WORK ITEM: In the entries below, find the line with "CuAgHgI<sub>4</sub> (copper silver" and print exactly every line from there up to and including the line with "LaAu<sub>2</sub>Sn<sub>2</sub> intermetallic (space", with no other lines.

*** EXTRACTED DATA ***

Y<sub>2</sub>Ag<sub>2</sub>Se<sub>3</sub>S (space group Cm, monoclinic) by MVS => mean electron effective mass 0.76 m_e
TiVW2N4 (space group Pmm2) by DFT (PBEsol) => density of states within about 0.2 eV of the Fermi level 0.324 states/eV per atom, shear modulus (Hill average) 233.8 GPa, Young's modulus (Hill average) 576.7 GPa, Poisson's ratio (Hill average) 0.233, longitudinal speed of sound in a polycrystal 7.673 km/s, transverse speed of sound in a polycrystal 4.525 km/s
In<sub>2</sub>BNP<sub>2</sub> (space group Cm, monoclinic) by DFT (LDA) => density of states within about 0.2 eV of the Fermi level 0.059 states/eV per atom
Sc3ZnC (space group Pm-3m) by DFT (PBEsol) => volume 17.7 Å³/atom
CuAgHgI<sub>4</sub> (copper silver mercury iodide) (space group I-4, tetragonal) by DFT (PBEsol) => mean electron effective mass 0.18 m_e
HfTiNbAu intermetallic (space group P4mm, tetragonal) by PBEsol+SOC => density of states within about 0.2 eV of the Fermi level 1.004 states/eV per atom, mean Fermi velocity 3.527 10⁵ m/s
V2MoAu (space group P4/mmm), on the lattice of Ti2MoAu by mBEEF => density of states within about 0.2 eV of the Fermi level 1.181 states/eV per atom, mean Fermi velocity 2.486 10⁵ m/s
LaAu<sub>2</sub>Sn<sub>2</sub> intermetallic (space group P2<sub>1</sub>/m, monoclinic) by DFT (LDA) => calculated band gap 0.00 eV
SrPtP (strontium platinum phosphide) (space group P-6m2, hexagonal) by DFT (PBEsol) => phonon-limited resistivity at 300 K 28.3 μΩ cm
bismuth niobate (space group C2/c, monoclinic), biaxially strained by +2% in the (001) plane, cell otherwise fixed by MACE-MPA-0 (machine-learned potential) => energy relative to the unstrained cell 8.375 meV/atom, mean in-plane stress, positive in tension 4.578 GPa
PdPt intermetallic (space group R-3m, rhombohedral) by hybrid DFT (HSE06) => lowest optical phonon at the zone centre (negative if imaginary) 46.03 cm⁻¹
Nb4CuGa (space group I422) by PBEsol+DMFT => largest lasting moment of a d shell in the paramagnet 0.120 μB, largest instantaneous moment of a d shell 1.761 μB, mass enhancement of the quasiparticles 1.115
Zr<sub>3</sub>Si<sub>4</sub>C<sub>7</sub> (space group R3m, rhombohedral) by hybrid DFT (HSE06) => calculated band gap 1.40 eV
Zn<sub>7</sub>Se<sub>6</sub>Te (space group Imm2, orthorhombic) by DFT (PBEsol) => elastic Debye temperature 265.3 K
V<sub>6</sub>CuPd intermetallic (space group Pm-3, cubic) by hybrid DFT (HSE06) => formation energy -0.04 eV/atom
CsNaZn2P2 (space group P4mm) by B3PW91 => volume 25.0 Å³/atom
In3AlP2As2 (space group Amm2), +1.5% uniaxial strain along [001] by DFT (PBEsol) (remark: without LO-TO splitting) => highest zone-center phonon frequency 362 cm-1
ordered Mg<sub>0.25</sub>Zn<sub>0.75</sub>O (space group P-43m, cubic) by hybrid DFT (HSE06) => volume 11.9 Å³/atom
rutile iridium oxide, under uniaxial strain of +2% in the [100] direction, other dimensions fixed by hybrid DFT (HSE06) => density of states within about 0.2 eV of the Fermi level 0.386 states/eV per atom, energy relative to the unstrained cell 4.722 meV/atom, uniaxial stress, positive in tension 7.120 GPa
Rh7Co (space group Fm-3m) by DFT (PBEsol) (remark: not the ground state) => formation energy 0.04 eV/atom
Ba<sub>2</sub>PbSnSe<sub>3</sub>S (space group Pm, monoclinic), +2% uniaxial strain parallel to [001] by DD-r²SCANH => calculated smallest direct gap 2.136 eV
PdAl<sub>4</sub>Si (palladium aluminum silicide) (space group R-3m, rhombohedral) by DFT (r2SCAN) => volume 17.5 Å³/atom
akimotoite (MgSiO3) (space group R-3), +4.5% uniaxial strain along [0001], other dimensions held by PET-OMAD-S (machine-learned potential) => energy relative to the unstrained cell 17.88 meV/atom, uniaxial stress, positive in tension 13.67 GPa
Li<sub>7</sub>O<sub>2</sub>I<sub>3</sub> (space group I4/mmm, tetragonal) by DFT (PBEsol) => formation energy -1.59 eV/atom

*** End of EXTRACTED DATA ***

SOLUTION TO THE PROBLEM:
CuAgHgI<sub>4</sub> (copper silver mercury iodide) (space group I-4, tetragonal) by DFT (PBEsol) => mean electron effective mass 0.18 m_e
HfTiNbAu intermetallic (space group P4mm, tetragonal) by PBEsol+SOC => density of states within about 0.2 eV of the Fermi level 1.004 states/eV per atom, mean Fermi velocity 3.527 10⁵ m/s
V2MoAu (space group P4/mmm), on the lattice of Ti2MoAu by mBEEF => density of states within about 0.2 eV of the Fermi level 1.181 states/eV per atom, mean Fermi velocity 2.486 10⁵ m/s
LaAu<sub>2</sub>Sn<sub>2</sub> intermetallic (space group P2<sub>1</sub>/m, monoclinic) by DFT (LDA) => calculated band gap 0.00 eV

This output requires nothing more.